• [Task statement] Print every line exactly as it appears in the material below.
START Data section
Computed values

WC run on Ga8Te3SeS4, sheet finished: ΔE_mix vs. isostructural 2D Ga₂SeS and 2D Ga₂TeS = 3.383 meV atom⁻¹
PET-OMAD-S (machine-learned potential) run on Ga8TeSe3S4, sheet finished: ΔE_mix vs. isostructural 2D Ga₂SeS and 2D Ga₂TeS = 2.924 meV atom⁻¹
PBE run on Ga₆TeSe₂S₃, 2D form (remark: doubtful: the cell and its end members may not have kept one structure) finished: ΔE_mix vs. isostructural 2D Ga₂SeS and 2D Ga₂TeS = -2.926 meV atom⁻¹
END Data section
• [Answer space]
Computed values

WC run on Ga8Te3SeS4, sheet finished: ΔE_mix vs. isostructural 2D Ga₂SeS and 2D Ga₂TeS = 3.383 meV atom⁻¹
PET-OMAD-S (machine-learned potential) run on Ga8TeSe3S4, sheet finished: ΔE_mix vs. isostructural 2D Ga₂SeS and 2D Ga₂TeS = 2.924 meV atom⁻¹
PBE run on Ga₆TeSe₂S₃, 2D form (remark: doubtful: the cell and its end members may not have kept one structure) finished: ΔE_mix vs. isostructural 2D Ga₂SeS and 2D Ga₂TeS = -2.926 meV atom⁻¹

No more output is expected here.